* Brief
For this exercise, return exactly the lines of the material below that begin at the one with "Si -0.481 0.949 9.364" and stop after the one with "Ni 7.271 0.061 12.53".

* * * * * * *

Relaxed structures from a DFT study of SiH2OC(CH3)(CHC(CH3)(O)) adsorbed on Ni/Si-terminated NiSi(010) (axes b < a < c)

They can include metastable forms and reference structures, such as a clean host or a free molecule. Learned potentials proposed many of the starting structures, and made any amorphous part.

A slab (C5H9Ni40O2Si41), relaxed in rev-vdW-DF2 with the first 32 atoms held:
97
Lattice="11.2008 0 0 -5.6004 10.3126 0 0 0 25" pbc="T T F"
Ni 1.742 0.04 6
Ni 7.342 0.04 6
Si -0.473 0.931 6
Si 5.128 0.931 6
Ni 1.058 2.618 6
Ni 6.659 2.618 6
Si 3.273 3.509 6
Si 8.873 3.509 6
Ni 1.742 5.196 6
Ni 7.343 5.196 6
Si -0.473 6.087 6
Si 5.128 6.087 6
Ni 1.058 7.774 6
Ni 6.659 7.774 6
Si -2.328 8.666 6
Si 3.273 8.666 6
Si 2.328 1.647 7.682
Si 7.928 1.647 7.682
Ni -1.058 2.538 7.682
Ni 4.542 2.538 7.682
Si 0.473 4.225 7.682
Si 6.073 4.225 7.682
Ni -1.742 5.117 7.682
Ni 3.858 5.117 7.682
Si -3.273 6.803 7.682
Si 2.328 6.803 7.682
Ni -1.058 7.695 7.682
Ni 4.542 7.695 7.682
Si 0.473 9.382 7.682
Si 6.073 9.382 7.682
Ni -1.742 10.273 7.682
Ni 3.858 10.273 7.682
Ni 1.729 0.061 9.341
Si 5.16 0.974 9.314
Si -0.426 6.056 9.324
Ni 6.625 7.776 9.326
Si -2.396 8.669 9.287
Ni 7.379 0.053 9.354
Si -0.481 0.949 9.364
Ni 1.05 2.647 9.418
Ni 6.669 2.644 9.368
Si 3.272 3.514 9.352
Si 8.876 3.502 9.369
Ni 1.756 5.196 9.351
Ni 7.325 5.203 9.406
Si 5.12 6.076 9.355
Ni 1.09 7.779 9.376
Si 3.281 8.662 9.354
Ni -1.059 7.702 10.846
Ni -1.727 10.28 10.901
Si 2.349 1.619 11.028
Si 7.958 1.626 11.038
Ni -1.75 5.133 10.995
Si -3.246 6.873 11.019
Ni 4.528 7.676 11.04
Si 6.086 9.345 11.016
Si 0.421 9.421 10.954
Ni -1.093 2.53 11.096
Ni 4.505 2.545 11.059
Si 6.026 4.225 11.074
Si 0.451 4.271 11.1
Ni 3.87 5.109 11.066
Si 2.319 6.734 11.08
Ni 3.897 10.248 11.068
Ni 1.833 0.016 12.542
Ni 7.271 0.061 12.53
Ni 1.043 2.598 12.5
Ni 6.639 2.616 12.537
Ni 7.325 5.294 12.518
Ni 0.957 7.843 12.468
Si 5.15 0.876 12.644
Si 3.149 3.518 12.65
Si 8.721 3.527 12.643
Si -0.522 6.145 12.64
Si 3.096 8.647 12.619
Si -2.191 8.652 12.625
Si 5.2 6.169 12.724
Ni 6.789 7.86 12.725
Si -0.357 0.82 12.754
Ni 1.655 5.292 12.796
Si 5.56 9.2 14.133
O 3.979 8.178 14.17
O 3.625 3.808 14.27
C 4.139 6.643 14.345
H 6.569 7.809 14.255
C 2.752 6.063 14.469
C 2.559 4.678 14.61
H 2.051 6.699 15.021
H 1.175 3.119 15.161
C 1.559 4.075 15.552
H 5.73 9.482 15.593
H 0.714 4.753 15.731
C 4.838 6.405 15.681
H 5.848 6.83 15.725
H 4.93 5.317 15.819
H 2.063 3.866 16.514
H 4.239 6.818 16.509

A slab (C5H9Ni40O2Si41), relaxed in rev-vdW-DF2 with the first 32 atoms held:
97
Lattice="11.2008 0 0 -5.6004 10.3126 0 0 0 25" pbc="T T F"
Ni 1.742 0.04 6
Ni 7.342 0.04 6
Si -0.473 0.931 6
Si 5.128 0.931 6
Ni 1.058 2.618 6
Ni 6.659 2.618 6
Si 3.273 3.509 6
Si 8.873 3.509 6
Ni 1.742 5.196 6
Ni 7.343 5.196 6
Si -0.473 6.087 6
Si 5.128 6.087 6
Ni 1.058 7.774 6
Ni 6.659 7.774 6
Si -2.328 8.666 6
Si 3.273 8.666 6
Si 2.328 1.647 7.682
Si 7.928 1.647 7.682
Ni -1.058 2.538 7.682
Ni 4.542 2.538 7.682
Si 0.473 4.225 7.682
Si 6.073 4.225 7.682
Ni -1.742 5.117 7.682
Ni 3.858 5.117 7.682
Si -3.273 6.803 7.682
Si 2.328 6.803 7.682
Ni -1.058 7.695 7.682
Ni 4.542 7.695 7.682
Si 0.473 9.382 7.682
Si 6.073 9.382 7.682
Ni -1.742 10.273 7.682
Ni 3.858 10.273 7.682
Ni 7.378 0.039 9.337
Si -0.471 0.93 9.347
Si 5.202 0.938 9.283
Ni 1.016 2.634 9.347
Si 3.217 3.544 9.294
Si 5.121 6.113 9.342
Ni 6.649 7.788 9.341
Si -2.365 8.645 9.329
Si 3.276 8.651 9.347
Ni 1.722 0.039 9.379
Ni 6.693 2.635 9.373
Si 8.906 3.512 9.385
Ni 1.722 5.218 9.371
Ni 7.367 5.213 9.387
Si -0.477 6.068 9.381
Ni 1.079 7.79 9.411
Ni 4.489 2.55 10.871
Si 5.987 4.261 10.935
Ni -1.721 10.3 10.859
Si 2.352 1.675 10.962
Ni 3.853 5.125 11.032
Si -3.218 6.841 11.046
Ni -1.029 7.714 10.967
Ni 3.894 10.251 11.017
Si 7.925 1.564 11.058
Ni -1.107 2.477 11.123
Si 0.447 4.161 11.07
Ni -1.718 5.087 11.145
Si 2.329 6.781 11.087
Ni 4.522 7.693 11.054
Si 6.085 9.321 11.098
Si 0.471 9.485 11.067
Ni 6.503 2.664 12.37
Ni 1.849 0.087 12.484
Ni 7.276 5.229 12.467
Ni 1.006 7.857 12.536
Si 4.998 0.962 12.643
Ni 1.109 2.58 12.563
Ni 1.76 5.165 12.568
Si -2.225 8.729 12.625
Si 3.072 8.762 12.575
Si -0.358 0.831 12.733
Si 3.241 3.412 12.662
Si 8.651 3.452 12.655
Si -0.337 6.071 12.667
Si 5.175 6.057 12.676
Ni 6.822 7.81 12.727
Ni 7.229 0.203 12.8
O 4.083 8.886 14.117
O 9.05 2.821 14.225
H 6.604 8.237 14.303
C 9.92 0.084 14.364
Si 5.173 7.537 14.413
C 8.504 0.545 14.614
C 8.18 1.888 14.699
H 6.505 3.216 14.957
H 2.326 10.19 15.267
C 7.035 2.416 15.502
H -5.01 10.14 15.465
C 10.778 0.233 15.609
H -0.316 1.311 15.805
H 6.323 1.625 15.767
H 5.083 7.305 15.884
H 7.445 2.868 16.423
H 4.707 10.075 16.487

A slab (C5H9Ni40O2Si41), relaxed in rev-vdW-DF2 with the first 32 atoms held:
97
Lattice="11.2008 0 0 -5.6004 10.3126 0 0 0 25" pbc="T T F"
Ni 1.742 0.04 6
Ni 7.342 0.04 6
Si -0.473 0.931 6
Si 5.128 0.931 6
Ni 1.058 2.618 6
Ni 6.659 2.618 6
Si 3.273 3.509 6
Si 8.873 3.509 6
Ni 1.742 5.196 6
Ni 7.343 5.196 6
Si -0.473 6.087 6
Si 5.128 6.087 6
Ni 1.058 7.774 6
Ni 6.659 7.774 6
Si -2.328 8.666 6
Si 3.273 8.666 6
Si 2.328 1.647 7.682
Si 7.928 1.647 7.682
Ni -1.058 2.538 7.682
Ni 4.542 2.538 7.682
Si 0.473 4.225 7.682
Si 6.073 4.225 7.682
Ni -1.742 5.117 7.682
Ni 3.858 5.117 7.682
Si -3.273 6.803 7.682
Si 2.328 6.803 7.682
Ni -1.058 7.695 7.682
Ni 4.542 7.695 7.682
Si 0.473 9.382 7.682
Si 6.073 9.382 7.682
Ni -1.742 10.273 7.682
Ni 3.858 10.273 7.682
Si 5.163 0.903 9.316
Si 3.206 3.496 9.286
Si 5.206 6.108 9.274
Si 3.248 8.703 9.316
Ni 1.738 0.065 9.403
Ni 7.344 0.062 9.369
Si -0.482 0.956 9.357
Ni 1.026 2.631 9.357
Ni 6.693 2.623 9.368
Si 8.903 3.507 9.381
Ni 1.697 5.197 9.393
Ni 7.392 5.201 9.351
Si -0.524 6.088 9.393
Ni 1.019 7.777 9.36
Ni 6.686 7.809 9.354
Si -2.315 8.657 9.379
Ni 4.549 2.518 10.849
Ni 3.882 5.124 10.82
Si 6.017 4.248 10.948
Si 2.401 6.844 10.938
Ni 4.55 7.715 10.899
Ni 9.49 -0.001 11.033
Si 0.42 9.355 11.024
Si 6.046 9.401 11.046
Ni -1.74 10.275 11.009
Si 2.38 1.739 11.059
Si 7.904 1.661 11.116
Si 0.475 4.155 11.079
Si -3.277 6.773 11.062
Ni -1.117 2.549 11.158
Ni -1.718 5.089 11.16
Ni -1.105 7.659 11.16
Ni 7.322 0.01 12.533
Ni 1.764 0.136 12.509
Ni 1.973 5.187 12.454
Ni 7.158 5.254 12.534
Ni 1.136 7.777 12.502
Ni 6.567 7.782 12.538
Ni 6.455 2.694 12.557
Si 3.251 8.609 12.609
Si 5.178 0.84 12.661
Si -0.314 1.025 12.659
Si 3.572 3.52 12.677
Si -0.287 6.06 12.701
Si 4.993 6.072 12.651
Si -2.506 8.664 12.689
Ni 1.266 2.733 12.807
Si 8.632 3.501 12.768
O 9.955 0.806 14.079
H 0.631 2.915 14.336
Si 0.987 4.506 14.334
O -0.454 5.383 14.259
C 8.71 3.412 14.641
H 7.774 5.408 14.564
C 9.94 1.321 15.299
C 8.045 4.61 15.287
C 9.277 2.513 15.554
H 1.6 4.68 15.682
H 7.114 4.311 15.798
H -2.482 5.075 16.024
H 0.45 0.321 16.073
C 10.592 0.484 16.343
H 4.521 9.8 16.367
H 9.216 2.783 16.616
H 10.533 0.942 17.337

A slab (C5H9Ni40O2Si41), relaxed in rev-vdW-DF2 with the first 32 atoms held:
97
Lattice="11.2008 0 0 -5.6004 10.3126 0 0 0 25" pbc="T T F"
Ni 1.742 0.04 6
Ni 7.342 0.04 6
Si -0.473 0.931 6
Si 5.128 0.931 6
Ni 1.058 2.618 6
Ni 6.659 2.618 6
Si 3.273 3.509 6
Si 8.873 3.509 6
Ni 1.742 5.196 6
Ni 7.343 5.196 6
Si -0.473 6.087 6
Si 5.128 6.087 6
Ni 1.058 7.774 6
Ni 6.659 7.774 6
Si -2.328 8.666 6
Si 3.273 8.666 6
Si 2.328 1.647 7.682
Si 7.928 1.647 7.682
Ni -1.058 2.538 7.682
Ni 4.542 2.538 7.682
Si 0.473 4.225 7.682
Si 6.073 4.225 7.682
Ni -1.742 5.117 7.682
Ni 3.858 5.117 7.682
Si -3.273 6.803 7.682
Si 2.328 6.803 7.682
Ni -1.058 7.695 7.682
Ni 4.542 7.695 7.682
Si 0.473 9.382 7.682
Si 6.073 9.382 7.682
Ni -1.742 10.273 7.682
Ni 3.858 10.273 7.682
Ni 1.772 0.043 9.328
Ni 7.309 0.053 9.349
Si -0.406 0.941 9.282
Si 8.857 3.56 9.328
Si 5.139 6.09 9.349
Si 3.216 8.64 9.296
Si -2.327 8.668 9.344
Si 5.114 0.938 9.363
Ni 1.084 2.633 9.358
Ni 6.627 2.636 9.353
Si 3.288 3.5 9.385
Ni 1.742 5.205 9.397
Ni 7.338 5.221 9.386
Si -0.463 6.079 9.358
Ni 1.037 7.784 9.35
Ni 6.685 7.788 9.409
Ni 3.847 10.274 10.817
Si 7.979 1.684 10.947
Ni -1.039 2.555 10.915
Si 6.004 4.19 11.027
Ni 3.846 5.133 11.029
Ni -1.055 7.716 11.007
Ni 4.525 7.705 10.961
Si 5.999 9.451 10.993
Si 2.295 1.541 11.071
Si 0.483 4.197 11.064
Ni -1.678 5.134 11.087
Si -3.191 6.823 11.094
Si 2.32 6.854 11.068
Si 0.505 9.365 11.083
Ni -1.718 10.243 11.055
Ni 4.479 2.485 11.15
Ni 7.517 0.126 12.491
Ni 6.715 2.636 12.513
Ni 1.72 5.25 12.547
Ni 7.338 5.18 12.499
Ni 6.637 7.858 12.476
Si 10.453 0.95 12.649
Ni 1.042 2.543 12.639
Si 8.841 3.443 12.648
Si 5.245 6.093 12.593
Si 3.252 8.643 12.628
Si 5.312 0.847 12.69
Si 3.148 3.532 12.682
Si -0.398 6.168 12.721
Ni 1.071 7.879 12.724
Si -2.437 8.783 12.747
Ni 1.444 0.042 12.775
O -1.111 6.604 14.169
C -0.281 7.845 14.31
C -1.32 8.981 14.335
H -4.101 10.103 14.341
C 4.743 0.162 14.436
Si 2.151 1.36 14.415
O 3.677 1.004 14.941
H 1.225 10.282 15.085
H -1.972 8.788 15.216
C 5.884 0.424 15.423
H 6.043 1.51 15.498
H 1.065 6.644 15.482
H 1.505 1.921 15.636
C 0.551 7.612 15.562
H 1.307 8.383 15.737
H 5.624 0.039 16.422
H -0.121 7.566 16.442

A slab (C5H9Ni40O2Si41), relaxed in rev-vdW-DF2 with the first 32 atoms held:
97
Lattice="11.2008 0 0 -5.6004 10.3126 0 0 0 25" pbc="T T F"
Ni 1.742 0.04 6
Ni 7.342 0.04 6
Si -0.473 0.931 6
Si 5.128 0.931 6
Ni 1.058 2.618 6
Ni 6.659 2.618 6
Si 3.273 3.509 6
Si 8.873 3.509 6
Ni 1.742 5.196 6
Ni 7.343 5.196 6
Si -0.473 6.087 6
Si 5.128 6.087 6
Ni 1.058 7.774 6
Ni 6.659 7.774 6
Si -2.328 8.666 6
Si 3.273 8.666 6
Si 2.328 1.647 7.682
Si 7.928 1.647 7.682
Ni -1.058 2.538 7.682
Ni 4.542 2.538 7.682
Si 0.473 4.225 7.682
Si 6.073 4.225 7.682
Ni -1.742 5.117 7.682
Ni 3.858 5.117 7.682
Si -3.273 6.803 7.682
Si 2.328 6.803 7.682
Ni -1.058 7.695 7.682
Ni 4.542 7.695 7.682
Si 0.473 9.382 7.682
Si 6.073 9.382 7.682
Ni -1.742 10.273 7.682
Ni 3.858 10.273 7.682
Ni 7.371 0.05 9.348
Si 5.185 0.915 9.303
Si 3.23 3.515 9.299
Ni 1.743 5.212 9.326
Si -0.434 6.11 9.341
Si 5.141 6.089 9.327
Ni 6.653 7.79 9.347
Si -2.345 8.677 9.331
Ni 1.723 0.049 9.375
Si -0.502 0.94 9.376
Ni 1.029 2.632 9.37
Ni 6.683 2.626 9.374
Si 8.874 3.497 9.368
Ni 7.343 5.204 9.389
Ni 1.082 7.806 9.407
Si 3.278 8.673 9.357
Ni 4.543 2.508 10.891
Si 2.368 1.644 10.968
Si 5.989 4.244 11.015
Ni 3.844 5.069 10.966
Ni -1.721 5.154 10.991
Si -3.229 6.847 11.012
Ni -1.056 7.748 11.002
Ni 4.539 7.663 11.003
Si 6.025 9.37 11.04
Ni -1.709 10.29 10.97
Si 7.893 1.556 11.115
Ni -1.091 2.549 11.095
Si 0.491 4.24 11.066
Si 2.365 6.746 11.056
Si 0.5 9.464 11.079
Ni 3.876 10.273 11.107
Ni 1.7 0.117 12.512
Ni 1.117 2.626 12.505
Ni 6.577 2.675 12.528
Si 8.686 3.583 12.523
Ni 7.27 5.289 12.492
Ni 1.078 7.828 12.473
Ni 6.684 7.815 12.54
Si 3.274 3.346 12.634
Si -0.351 6.106 12.573
Si -2.413 8.716 12.637
Si 3.249 8.659 12.643
Si 5.126 0.932 12.691
Si 5.114 6.11 12.705
Ni 7.286 0.07 12.832
Si -0.474 1.01 12.757
Ni 1.812 5.173 12.751
O 9.925 1.152 14.265
H 1.874 5.243 14.329
Si 3.405 5.904 14.395
C 3.637 8.598 14.544
C 8.714 0.783 14.761
C 2.714 9.771 14.822
H 5.651 7.859 14.861
H 5.552 9.634 14.915
H 8.031 2.816 15.083
O 3.024 7.402 15.068
C 5.019 8.713 15.171
H 1.813 9.541 15.396
H 3.871 5.023 15.513
C 8.055 1.843 15.594
H 7.03 1.556 15.864
H 4.911 8.662 16.268
H 8.645 1.966 16.519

* * * * * * *

* Answer below
Si -0.481 0.949 9.364
Ni 1.05 2.647 9.418
Ni 6.669 2.644 9.368
Si 3.272 3.514 9.352
Si 8.876 3.502 9.369
Ni 1.756 5.196 9.351
Ni 7.325 5.203 9.406
Si 5.12 6.076 9.355
Ni 1.09 7.779 9.376
Si 3.281 8.662 9.354
Ni -1.059 7.702 10.846
Ni -1.727 10.28 10.901
Si 2.349 1.619 11.028
Si 7.958 1.626 11.038
Ni -1.75 5.133 10.995
Si -3.246 6.873 11.019
Ni 4.528 7.676 11.04
Si 6.086 9.345 11.016
Si 0.421 9.421 10.954
Ni -1.093 2.53 11.096
Ni 4.505 2.545 11.059
Si 6.026 4.225 11.074
Si 0.451 4.271 11.1
Ni 3.87 5.109 11.066
Si 2.319 6.734 11.08
Ni 3.897 10.248 11.068
Ni 1.833 0.016 12.542
Ni 7.271 0.061 12.53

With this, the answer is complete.